Task goal
Your answer is the lines below, exactly, from the one that contains "γ_surf 0.56 J/m2" through the one that contains "Hg0.4375Zn0.4375Cd0.125Te/Hg0.375Cd0.625S0.3125Te0.6875 grown on", both included.

(Stored data)
____
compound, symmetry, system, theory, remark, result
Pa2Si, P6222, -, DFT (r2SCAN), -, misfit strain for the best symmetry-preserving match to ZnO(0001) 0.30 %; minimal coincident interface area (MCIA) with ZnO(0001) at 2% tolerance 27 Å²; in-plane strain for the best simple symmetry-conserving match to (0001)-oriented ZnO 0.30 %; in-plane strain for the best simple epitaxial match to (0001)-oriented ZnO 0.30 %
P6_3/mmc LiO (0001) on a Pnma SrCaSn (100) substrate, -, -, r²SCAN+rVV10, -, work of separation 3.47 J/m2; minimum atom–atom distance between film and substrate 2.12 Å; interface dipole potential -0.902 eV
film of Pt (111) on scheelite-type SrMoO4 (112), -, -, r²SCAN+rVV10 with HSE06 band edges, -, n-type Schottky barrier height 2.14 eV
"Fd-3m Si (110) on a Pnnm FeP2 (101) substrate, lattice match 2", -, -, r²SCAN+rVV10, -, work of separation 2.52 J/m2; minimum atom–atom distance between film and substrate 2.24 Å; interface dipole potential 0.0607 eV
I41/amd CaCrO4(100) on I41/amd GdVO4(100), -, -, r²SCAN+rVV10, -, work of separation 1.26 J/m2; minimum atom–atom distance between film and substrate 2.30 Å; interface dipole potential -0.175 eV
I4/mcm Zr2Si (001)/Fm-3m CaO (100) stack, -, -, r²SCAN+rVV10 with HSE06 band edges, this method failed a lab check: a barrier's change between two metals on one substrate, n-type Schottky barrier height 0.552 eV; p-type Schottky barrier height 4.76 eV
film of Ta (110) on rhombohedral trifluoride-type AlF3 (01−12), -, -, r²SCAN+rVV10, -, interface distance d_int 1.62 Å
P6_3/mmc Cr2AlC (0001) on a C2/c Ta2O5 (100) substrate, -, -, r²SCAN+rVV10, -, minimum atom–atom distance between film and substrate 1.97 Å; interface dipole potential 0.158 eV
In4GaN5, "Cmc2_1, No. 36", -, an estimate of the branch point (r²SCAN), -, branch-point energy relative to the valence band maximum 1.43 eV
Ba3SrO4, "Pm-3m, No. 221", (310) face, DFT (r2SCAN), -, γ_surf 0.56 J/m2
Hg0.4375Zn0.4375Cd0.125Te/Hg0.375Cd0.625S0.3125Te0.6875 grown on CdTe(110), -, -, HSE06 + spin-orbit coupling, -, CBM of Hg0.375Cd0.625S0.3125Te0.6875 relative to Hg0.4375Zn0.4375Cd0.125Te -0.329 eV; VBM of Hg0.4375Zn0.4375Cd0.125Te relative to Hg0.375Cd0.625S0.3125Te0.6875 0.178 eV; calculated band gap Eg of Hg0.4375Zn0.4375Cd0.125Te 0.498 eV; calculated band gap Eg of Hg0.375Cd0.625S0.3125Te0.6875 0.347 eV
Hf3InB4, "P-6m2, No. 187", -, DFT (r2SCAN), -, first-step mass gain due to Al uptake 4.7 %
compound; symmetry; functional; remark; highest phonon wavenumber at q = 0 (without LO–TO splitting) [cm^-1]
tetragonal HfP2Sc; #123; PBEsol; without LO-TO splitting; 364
____
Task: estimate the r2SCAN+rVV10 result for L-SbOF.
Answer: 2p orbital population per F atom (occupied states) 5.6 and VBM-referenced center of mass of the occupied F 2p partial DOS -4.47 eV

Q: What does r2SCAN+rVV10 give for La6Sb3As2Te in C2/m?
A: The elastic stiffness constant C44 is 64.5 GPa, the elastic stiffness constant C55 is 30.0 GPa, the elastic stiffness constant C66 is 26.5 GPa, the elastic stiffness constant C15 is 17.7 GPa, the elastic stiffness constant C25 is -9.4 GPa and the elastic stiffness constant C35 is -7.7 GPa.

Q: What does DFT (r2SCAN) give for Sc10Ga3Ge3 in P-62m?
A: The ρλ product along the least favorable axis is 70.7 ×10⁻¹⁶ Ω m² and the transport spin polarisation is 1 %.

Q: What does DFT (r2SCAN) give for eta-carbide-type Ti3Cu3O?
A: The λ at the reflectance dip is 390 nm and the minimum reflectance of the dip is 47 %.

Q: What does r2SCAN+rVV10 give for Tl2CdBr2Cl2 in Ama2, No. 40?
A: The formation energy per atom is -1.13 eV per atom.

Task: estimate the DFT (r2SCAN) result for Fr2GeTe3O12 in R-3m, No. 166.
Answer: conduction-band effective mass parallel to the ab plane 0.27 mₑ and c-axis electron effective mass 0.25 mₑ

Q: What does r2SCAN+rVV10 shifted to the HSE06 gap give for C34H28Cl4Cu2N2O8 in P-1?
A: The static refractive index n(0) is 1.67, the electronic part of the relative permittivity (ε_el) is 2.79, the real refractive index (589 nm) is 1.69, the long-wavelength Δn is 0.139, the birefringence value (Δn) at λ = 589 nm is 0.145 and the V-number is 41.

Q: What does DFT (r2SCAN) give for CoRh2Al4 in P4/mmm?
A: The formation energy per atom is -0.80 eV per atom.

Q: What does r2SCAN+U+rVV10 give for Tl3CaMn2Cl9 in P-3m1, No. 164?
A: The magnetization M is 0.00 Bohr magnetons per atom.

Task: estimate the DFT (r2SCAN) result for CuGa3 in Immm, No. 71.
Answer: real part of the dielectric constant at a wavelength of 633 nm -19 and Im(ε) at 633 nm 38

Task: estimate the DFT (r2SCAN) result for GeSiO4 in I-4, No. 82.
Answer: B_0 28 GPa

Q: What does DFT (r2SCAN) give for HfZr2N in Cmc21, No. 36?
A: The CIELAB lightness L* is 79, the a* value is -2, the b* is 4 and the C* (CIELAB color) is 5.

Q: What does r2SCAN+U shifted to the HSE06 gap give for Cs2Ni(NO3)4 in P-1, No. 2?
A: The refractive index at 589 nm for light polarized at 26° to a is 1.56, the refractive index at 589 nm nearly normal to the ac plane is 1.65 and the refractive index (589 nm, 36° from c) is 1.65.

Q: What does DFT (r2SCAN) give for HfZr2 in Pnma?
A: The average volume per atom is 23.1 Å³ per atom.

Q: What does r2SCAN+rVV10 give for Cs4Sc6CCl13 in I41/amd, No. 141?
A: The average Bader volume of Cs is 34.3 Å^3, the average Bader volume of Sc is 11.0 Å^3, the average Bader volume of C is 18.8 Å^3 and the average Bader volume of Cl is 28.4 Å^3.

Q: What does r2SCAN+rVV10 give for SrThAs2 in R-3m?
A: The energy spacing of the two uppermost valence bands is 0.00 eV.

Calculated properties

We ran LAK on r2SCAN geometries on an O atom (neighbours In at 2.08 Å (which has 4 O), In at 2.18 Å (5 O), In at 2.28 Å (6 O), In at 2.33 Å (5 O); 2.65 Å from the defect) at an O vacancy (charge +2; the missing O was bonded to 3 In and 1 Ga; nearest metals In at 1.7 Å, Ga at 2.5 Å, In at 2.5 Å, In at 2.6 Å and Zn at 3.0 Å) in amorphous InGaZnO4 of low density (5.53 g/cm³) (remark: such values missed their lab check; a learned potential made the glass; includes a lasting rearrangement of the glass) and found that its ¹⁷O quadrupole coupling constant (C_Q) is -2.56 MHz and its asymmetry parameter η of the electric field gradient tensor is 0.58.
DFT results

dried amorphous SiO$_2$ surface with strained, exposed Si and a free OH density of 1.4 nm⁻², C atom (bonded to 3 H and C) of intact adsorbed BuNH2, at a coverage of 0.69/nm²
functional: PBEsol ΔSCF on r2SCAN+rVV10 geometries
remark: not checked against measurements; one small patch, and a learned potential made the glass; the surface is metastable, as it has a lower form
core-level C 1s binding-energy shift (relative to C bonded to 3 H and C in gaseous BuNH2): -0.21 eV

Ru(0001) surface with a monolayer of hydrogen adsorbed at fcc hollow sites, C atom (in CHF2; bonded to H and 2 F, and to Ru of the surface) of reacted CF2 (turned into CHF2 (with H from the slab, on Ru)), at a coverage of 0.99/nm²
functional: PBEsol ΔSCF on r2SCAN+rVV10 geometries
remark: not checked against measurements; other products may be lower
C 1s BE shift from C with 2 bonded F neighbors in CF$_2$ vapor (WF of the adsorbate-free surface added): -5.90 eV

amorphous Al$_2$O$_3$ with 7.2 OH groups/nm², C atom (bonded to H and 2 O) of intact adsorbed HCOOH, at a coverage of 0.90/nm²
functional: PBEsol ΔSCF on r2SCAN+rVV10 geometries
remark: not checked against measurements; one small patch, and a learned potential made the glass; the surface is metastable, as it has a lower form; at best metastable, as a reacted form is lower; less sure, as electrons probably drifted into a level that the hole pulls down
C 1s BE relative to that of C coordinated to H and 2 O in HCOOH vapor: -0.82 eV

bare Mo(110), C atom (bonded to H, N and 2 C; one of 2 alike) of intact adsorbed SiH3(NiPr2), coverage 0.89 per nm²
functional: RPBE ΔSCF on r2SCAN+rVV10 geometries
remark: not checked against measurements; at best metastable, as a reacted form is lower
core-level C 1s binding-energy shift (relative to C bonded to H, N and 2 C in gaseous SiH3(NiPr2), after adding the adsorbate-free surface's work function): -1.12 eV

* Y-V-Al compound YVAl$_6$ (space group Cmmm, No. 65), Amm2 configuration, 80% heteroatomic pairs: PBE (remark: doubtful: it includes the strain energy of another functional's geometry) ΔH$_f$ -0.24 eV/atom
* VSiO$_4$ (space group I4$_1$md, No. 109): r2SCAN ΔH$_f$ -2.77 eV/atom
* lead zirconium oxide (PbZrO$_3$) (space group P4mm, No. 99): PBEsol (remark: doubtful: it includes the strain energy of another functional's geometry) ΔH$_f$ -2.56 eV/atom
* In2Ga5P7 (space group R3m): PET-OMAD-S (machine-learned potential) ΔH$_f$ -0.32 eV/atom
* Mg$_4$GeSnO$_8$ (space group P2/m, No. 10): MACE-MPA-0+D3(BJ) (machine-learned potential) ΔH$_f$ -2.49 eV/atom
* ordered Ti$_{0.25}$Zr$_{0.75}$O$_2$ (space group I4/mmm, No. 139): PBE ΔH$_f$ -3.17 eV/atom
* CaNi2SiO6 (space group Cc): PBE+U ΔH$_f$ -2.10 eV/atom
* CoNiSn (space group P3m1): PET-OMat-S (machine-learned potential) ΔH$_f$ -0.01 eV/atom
____
Exercise result
Ba3SrO4, "Pm-3m, No. 221", (310) face, DFT (r2SCAN), -, γ_surf 0.56 J/m2
Hg0.4375Zn0.4375Cd0.125Te/Hg0.375Cd0.625S0.3125Te0.6875 grown on CdTe(110), -, -, HSE06 + spin-orbit coupling, -, CBM of Hg0.375Cd0.625S0.3125Te0.6875 relative to Hg0.4375Zn0.4375Cd0.125Te -0.329 eV; VBM of Hg0.4375Zn0.4375Cd0.125Te relative to Hg0.375Cd0.625S0.3125Te0.6875 0.178 eV; calculated band gap Eg of Hg0.4375Zn0.4375Cd0.125Te 0.498 eV; calculated band gap Eg of Hg0.375Cd0.625S0.3125Te0.6875 0.347 eV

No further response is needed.